*EXERCISE INSTRUCTIONS*.
Pull out every line with the word "next" from the entries below.

Dataset items:
[Start of section]

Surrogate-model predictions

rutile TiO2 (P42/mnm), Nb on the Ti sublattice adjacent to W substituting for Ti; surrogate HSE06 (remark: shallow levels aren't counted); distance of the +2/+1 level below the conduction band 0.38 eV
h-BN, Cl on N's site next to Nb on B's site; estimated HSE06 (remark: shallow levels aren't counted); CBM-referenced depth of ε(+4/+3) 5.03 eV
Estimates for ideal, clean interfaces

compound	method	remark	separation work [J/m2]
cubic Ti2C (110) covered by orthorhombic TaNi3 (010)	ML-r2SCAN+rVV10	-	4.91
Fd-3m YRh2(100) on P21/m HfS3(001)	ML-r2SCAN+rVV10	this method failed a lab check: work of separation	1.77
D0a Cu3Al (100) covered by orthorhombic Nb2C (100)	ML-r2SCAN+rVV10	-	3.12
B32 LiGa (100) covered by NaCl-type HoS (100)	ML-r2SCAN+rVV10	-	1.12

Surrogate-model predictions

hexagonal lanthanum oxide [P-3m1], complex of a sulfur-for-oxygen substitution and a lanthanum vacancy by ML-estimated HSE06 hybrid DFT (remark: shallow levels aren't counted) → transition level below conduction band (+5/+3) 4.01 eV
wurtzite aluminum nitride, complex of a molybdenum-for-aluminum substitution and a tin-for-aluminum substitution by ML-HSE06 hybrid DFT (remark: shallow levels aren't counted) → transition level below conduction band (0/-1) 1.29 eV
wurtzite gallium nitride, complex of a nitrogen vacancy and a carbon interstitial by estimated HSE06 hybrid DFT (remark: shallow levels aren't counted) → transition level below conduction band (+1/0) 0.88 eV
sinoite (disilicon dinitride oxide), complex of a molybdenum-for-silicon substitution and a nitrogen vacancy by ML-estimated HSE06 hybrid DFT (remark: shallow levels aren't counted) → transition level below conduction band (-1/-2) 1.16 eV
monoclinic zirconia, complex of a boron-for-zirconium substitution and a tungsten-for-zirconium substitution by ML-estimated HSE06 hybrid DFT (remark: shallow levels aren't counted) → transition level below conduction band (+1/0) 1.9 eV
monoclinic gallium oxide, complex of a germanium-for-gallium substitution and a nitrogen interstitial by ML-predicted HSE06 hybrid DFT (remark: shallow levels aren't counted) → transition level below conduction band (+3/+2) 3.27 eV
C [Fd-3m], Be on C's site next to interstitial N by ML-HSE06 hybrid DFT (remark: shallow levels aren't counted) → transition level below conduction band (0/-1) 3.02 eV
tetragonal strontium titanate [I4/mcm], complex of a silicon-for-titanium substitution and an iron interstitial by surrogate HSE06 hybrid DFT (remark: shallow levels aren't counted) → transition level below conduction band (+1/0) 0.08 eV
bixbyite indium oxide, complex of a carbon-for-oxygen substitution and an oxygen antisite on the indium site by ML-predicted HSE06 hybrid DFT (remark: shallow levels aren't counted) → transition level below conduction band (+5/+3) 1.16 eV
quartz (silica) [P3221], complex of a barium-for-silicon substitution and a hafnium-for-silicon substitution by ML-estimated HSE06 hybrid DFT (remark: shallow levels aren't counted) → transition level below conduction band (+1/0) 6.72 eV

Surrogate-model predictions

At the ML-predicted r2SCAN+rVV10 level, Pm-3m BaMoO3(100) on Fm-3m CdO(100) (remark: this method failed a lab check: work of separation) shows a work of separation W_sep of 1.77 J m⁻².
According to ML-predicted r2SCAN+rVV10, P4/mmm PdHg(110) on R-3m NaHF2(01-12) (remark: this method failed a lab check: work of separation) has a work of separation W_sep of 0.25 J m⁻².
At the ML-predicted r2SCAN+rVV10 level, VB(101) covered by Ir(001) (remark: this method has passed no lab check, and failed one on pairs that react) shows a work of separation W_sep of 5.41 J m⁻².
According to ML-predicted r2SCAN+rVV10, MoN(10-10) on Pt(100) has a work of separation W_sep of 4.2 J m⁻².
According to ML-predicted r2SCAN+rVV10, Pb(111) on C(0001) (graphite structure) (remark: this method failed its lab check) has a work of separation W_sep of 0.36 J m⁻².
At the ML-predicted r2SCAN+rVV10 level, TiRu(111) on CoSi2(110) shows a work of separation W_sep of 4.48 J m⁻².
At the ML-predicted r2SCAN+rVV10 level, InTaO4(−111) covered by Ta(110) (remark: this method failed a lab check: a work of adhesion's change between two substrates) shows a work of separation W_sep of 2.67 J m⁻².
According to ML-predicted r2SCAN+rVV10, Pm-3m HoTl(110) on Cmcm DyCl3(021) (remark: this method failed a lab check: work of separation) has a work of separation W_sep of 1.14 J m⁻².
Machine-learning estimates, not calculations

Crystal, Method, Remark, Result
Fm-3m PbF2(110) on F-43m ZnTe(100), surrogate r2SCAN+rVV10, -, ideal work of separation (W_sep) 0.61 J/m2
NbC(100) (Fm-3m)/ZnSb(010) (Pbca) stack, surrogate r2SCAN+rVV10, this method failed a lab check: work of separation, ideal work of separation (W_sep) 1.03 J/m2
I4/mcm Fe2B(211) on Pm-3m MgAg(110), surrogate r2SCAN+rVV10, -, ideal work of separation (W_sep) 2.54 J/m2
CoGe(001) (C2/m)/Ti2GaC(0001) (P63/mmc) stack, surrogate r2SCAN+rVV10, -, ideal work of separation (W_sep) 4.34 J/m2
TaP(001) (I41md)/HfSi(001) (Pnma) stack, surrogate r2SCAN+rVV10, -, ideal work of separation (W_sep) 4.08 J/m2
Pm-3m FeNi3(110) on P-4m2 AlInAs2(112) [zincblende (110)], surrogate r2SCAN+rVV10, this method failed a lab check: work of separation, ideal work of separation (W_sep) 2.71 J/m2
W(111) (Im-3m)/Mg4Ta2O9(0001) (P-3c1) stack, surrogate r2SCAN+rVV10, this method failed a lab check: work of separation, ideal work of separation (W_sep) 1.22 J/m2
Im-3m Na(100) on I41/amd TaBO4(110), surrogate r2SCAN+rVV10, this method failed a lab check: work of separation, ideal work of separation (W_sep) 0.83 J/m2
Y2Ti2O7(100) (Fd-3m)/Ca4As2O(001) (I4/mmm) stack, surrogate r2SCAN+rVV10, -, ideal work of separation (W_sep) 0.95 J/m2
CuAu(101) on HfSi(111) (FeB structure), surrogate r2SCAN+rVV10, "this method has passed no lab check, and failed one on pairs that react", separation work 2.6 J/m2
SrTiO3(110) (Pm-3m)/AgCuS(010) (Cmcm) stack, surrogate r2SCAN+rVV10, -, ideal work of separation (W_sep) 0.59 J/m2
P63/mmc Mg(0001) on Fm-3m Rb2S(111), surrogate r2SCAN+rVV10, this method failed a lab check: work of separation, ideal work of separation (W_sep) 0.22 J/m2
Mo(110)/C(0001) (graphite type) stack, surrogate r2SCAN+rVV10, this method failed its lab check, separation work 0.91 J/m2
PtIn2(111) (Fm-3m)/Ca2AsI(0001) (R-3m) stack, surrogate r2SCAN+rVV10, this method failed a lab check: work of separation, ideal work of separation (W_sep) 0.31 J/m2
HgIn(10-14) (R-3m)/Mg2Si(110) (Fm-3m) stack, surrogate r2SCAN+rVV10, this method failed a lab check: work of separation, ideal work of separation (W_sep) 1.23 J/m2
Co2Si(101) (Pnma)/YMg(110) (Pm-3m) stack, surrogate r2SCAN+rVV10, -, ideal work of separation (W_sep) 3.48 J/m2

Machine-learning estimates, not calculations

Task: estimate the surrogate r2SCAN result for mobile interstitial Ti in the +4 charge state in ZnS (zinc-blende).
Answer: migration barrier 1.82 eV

[End of section]
[Start of section]

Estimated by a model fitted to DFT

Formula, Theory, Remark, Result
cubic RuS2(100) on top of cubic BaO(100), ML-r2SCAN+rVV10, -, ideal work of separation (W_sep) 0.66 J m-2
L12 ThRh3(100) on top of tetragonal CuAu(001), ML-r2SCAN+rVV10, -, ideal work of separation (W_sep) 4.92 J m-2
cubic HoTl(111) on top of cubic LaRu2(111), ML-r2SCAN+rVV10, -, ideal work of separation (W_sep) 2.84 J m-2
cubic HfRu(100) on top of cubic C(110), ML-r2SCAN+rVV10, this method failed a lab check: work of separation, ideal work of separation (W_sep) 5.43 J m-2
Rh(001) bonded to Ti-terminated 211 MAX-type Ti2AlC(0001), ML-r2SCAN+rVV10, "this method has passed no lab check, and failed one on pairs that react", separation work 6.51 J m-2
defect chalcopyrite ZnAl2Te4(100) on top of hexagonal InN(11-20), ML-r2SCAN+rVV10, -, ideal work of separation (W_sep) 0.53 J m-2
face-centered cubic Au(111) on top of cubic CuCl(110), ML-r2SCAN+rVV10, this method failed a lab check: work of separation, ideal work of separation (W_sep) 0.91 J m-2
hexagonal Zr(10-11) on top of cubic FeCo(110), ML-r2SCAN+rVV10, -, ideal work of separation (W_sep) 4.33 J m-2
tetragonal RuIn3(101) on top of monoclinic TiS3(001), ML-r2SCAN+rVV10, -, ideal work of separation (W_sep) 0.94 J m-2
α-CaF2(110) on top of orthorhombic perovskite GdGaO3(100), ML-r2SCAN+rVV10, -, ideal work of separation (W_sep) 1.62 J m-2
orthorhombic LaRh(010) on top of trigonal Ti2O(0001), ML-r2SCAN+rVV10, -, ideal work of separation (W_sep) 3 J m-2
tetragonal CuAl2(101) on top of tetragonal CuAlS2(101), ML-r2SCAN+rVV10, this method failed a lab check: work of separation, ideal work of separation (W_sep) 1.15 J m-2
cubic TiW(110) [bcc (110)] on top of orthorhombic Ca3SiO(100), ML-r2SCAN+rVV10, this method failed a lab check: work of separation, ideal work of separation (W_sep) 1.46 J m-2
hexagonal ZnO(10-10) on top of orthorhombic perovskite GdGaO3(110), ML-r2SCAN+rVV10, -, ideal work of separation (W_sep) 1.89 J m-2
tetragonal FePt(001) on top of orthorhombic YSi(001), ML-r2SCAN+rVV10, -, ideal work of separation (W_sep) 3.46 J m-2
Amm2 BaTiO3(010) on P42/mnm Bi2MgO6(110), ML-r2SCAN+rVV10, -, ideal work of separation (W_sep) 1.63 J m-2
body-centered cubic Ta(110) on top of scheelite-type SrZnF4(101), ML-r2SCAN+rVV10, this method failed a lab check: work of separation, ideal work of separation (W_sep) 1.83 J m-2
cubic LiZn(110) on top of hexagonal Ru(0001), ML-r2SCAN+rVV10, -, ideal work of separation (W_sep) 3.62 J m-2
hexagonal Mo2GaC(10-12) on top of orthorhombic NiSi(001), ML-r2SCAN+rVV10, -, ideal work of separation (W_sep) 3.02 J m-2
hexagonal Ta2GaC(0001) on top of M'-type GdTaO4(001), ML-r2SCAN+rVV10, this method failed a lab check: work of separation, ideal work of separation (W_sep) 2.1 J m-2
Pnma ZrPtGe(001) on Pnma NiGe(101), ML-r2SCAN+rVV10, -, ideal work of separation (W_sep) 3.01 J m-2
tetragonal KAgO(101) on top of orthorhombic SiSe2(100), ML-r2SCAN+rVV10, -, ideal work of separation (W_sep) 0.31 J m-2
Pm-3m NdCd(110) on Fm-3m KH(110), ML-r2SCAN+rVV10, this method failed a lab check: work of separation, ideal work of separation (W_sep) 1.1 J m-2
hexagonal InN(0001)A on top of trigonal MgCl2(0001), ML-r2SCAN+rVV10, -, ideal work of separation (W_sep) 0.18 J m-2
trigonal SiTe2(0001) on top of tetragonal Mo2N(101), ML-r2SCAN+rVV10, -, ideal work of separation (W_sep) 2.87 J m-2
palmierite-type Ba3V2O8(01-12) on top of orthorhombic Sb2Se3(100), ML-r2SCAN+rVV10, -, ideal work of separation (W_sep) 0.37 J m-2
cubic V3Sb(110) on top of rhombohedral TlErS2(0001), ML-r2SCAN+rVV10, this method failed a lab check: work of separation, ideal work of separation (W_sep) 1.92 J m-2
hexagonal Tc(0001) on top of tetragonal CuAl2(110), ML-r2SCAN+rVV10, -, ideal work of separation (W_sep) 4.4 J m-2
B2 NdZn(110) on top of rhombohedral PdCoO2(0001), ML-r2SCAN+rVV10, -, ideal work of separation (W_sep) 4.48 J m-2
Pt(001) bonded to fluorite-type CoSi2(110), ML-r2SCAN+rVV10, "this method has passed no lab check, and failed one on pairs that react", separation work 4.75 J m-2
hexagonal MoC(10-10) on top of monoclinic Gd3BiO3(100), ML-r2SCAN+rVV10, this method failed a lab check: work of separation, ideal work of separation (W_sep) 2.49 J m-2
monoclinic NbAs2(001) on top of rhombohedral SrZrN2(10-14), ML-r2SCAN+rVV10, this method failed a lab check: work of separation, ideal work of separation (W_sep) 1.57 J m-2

[End of section]

*OUTPUT OF THE TASK*.
h-BN, Cl on N's site next to Nb on B's site; estimated HSE06 (remark: shallow levels aren't counted); CBM-referenced depth of ε(+4/+3) 5.03 eV
C [Fd-3m], Be on C's site next to interstitial N by ML-HSE06 hybrid DFT (remark: shallow levels aren't counted) → transition level below conduction band (0/-1) 3.02 eV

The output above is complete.